Exercise prompt:
Below are some records. Print exactly the lines between the one holding "Zn -18.751 -14.561 -6.088" and the one holding "Sc -0.794 -2.261 -1.252", inclusive, and nothing else.
========================================
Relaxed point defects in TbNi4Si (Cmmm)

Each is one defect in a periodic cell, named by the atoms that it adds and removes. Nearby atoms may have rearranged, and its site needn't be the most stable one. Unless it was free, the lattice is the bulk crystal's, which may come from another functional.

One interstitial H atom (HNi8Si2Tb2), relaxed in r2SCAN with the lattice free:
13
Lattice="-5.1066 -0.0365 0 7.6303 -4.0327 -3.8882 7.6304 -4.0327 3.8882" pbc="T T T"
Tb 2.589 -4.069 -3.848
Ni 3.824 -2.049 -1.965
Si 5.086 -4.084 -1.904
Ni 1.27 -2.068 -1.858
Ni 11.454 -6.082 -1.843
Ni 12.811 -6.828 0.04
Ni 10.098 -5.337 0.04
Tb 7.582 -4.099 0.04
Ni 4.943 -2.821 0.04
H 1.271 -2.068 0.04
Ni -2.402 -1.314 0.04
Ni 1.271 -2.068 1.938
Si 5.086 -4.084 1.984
========================================
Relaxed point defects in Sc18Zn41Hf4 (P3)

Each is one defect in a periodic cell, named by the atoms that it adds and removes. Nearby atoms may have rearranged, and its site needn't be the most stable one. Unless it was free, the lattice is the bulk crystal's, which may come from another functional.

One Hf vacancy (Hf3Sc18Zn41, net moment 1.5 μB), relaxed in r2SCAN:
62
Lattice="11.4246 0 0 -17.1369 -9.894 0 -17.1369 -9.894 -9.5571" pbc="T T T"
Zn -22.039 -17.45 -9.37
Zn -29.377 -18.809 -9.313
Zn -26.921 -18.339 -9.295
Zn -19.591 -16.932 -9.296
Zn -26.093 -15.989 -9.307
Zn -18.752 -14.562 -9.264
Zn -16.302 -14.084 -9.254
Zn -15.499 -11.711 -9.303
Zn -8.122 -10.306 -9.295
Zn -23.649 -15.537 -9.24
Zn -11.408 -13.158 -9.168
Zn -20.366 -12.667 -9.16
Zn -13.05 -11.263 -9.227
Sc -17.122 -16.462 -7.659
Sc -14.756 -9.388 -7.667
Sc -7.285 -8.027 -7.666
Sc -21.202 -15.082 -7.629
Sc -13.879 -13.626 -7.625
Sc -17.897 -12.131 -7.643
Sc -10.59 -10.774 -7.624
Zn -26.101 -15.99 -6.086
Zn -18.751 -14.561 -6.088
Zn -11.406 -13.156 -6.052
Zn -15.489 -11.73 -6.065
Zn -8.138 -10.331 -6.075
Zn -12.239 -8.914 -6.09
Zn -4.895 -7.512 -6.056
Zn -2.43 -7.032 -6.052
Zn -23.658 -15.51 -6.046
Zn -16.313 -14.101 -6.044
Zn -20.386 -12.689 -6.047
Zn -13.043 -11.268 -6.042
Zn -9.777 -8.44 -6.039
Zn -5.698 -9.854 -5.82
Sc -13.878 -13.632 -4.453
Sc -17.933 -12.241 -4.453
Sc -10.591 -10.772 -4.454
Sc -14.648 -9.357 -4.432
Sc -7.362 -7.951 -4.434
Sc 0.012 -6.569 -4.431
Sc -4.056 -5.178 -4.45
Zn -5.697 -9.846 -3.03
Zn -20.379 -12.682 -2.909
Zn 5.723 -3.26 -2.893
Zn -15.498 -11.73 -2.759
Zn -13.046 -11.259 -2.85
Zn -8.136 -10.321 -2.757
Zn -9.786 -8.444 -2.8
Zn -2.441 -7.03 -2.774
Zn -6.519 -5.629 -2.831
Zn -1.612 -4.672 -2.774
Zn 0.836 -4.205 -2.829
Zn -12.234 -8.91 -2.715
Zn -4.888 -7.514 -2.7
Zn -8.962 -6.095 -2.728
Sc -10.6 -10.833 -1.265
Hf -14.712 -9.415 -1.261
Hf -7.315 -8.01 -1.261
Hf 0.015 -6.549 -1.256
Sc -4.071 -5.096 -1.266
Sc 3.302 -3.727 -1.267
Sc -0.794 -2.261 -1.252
========================================
Solved problem:
Zn -18.751 -14.561 -6.088
Zn -11.406 -13.156 -6.052
Zn -15.489 -11.73 -6.065
Zn -8.138 -10.331 -6.075
Zn -12.239 -8.914 -6.09
Zn -4.895 -7.512 -6.056
Zn -2.43 -7.032 -6.052
Zn -23.658 -15.51 -6.046
Zn -16.313 -14.101 -6.044
Zn -20.386 -12.689 -6.047
Zn -13.043 -11.268 -6.042
Zn -9.777 -8.44 -6.039
Zn -5.698 -9.854 -5.82
Sc -13.878 -13.632 -4.453
Sc -17.933 -12.241 -4.453
Sc -10.591 -10.772 -4.454
Sc -14.648 -9.357 -4.432
Sc -7.362 -7.951 -4.434
Sc 0.012 -6.569 -4.431
Sc -4.056 -5.178 -4.45
Zn -5.697 -9.846 -3.03
Zn -20.379 -12.682 -2.909
Zn 5.723 -3.26 -2.893
Zn -15.498 -11.73 -2.759
Zn -13.046 -11.259 -2.85
Zn -8.136 -10.321 -2.757
Zn -9.786 -8.444 -2.8
Zn -2.441 -7.03 -2.774
Zn -6.519 -5.629 -2.831
Zn -1.612 -4.672 -2.774
Zn 0.836 -4.205 -2.829
Zn -12.234 -8.91 -2.715
Zn -4.888 -7.514 -2.7
Zn -8.962 -6.095 -2.728
Sc -10.6 -10.833 -1.265
Hf -14.712 -9.415 -1.261
Hf -7.315 -8.01 -1.261
Hf 0.015 -6.549 -1.256
Sc -4.071 -5.096 -1.266
Sc 3.302 -3.727 -1.267
Sc -0.794 -2.261 -1.252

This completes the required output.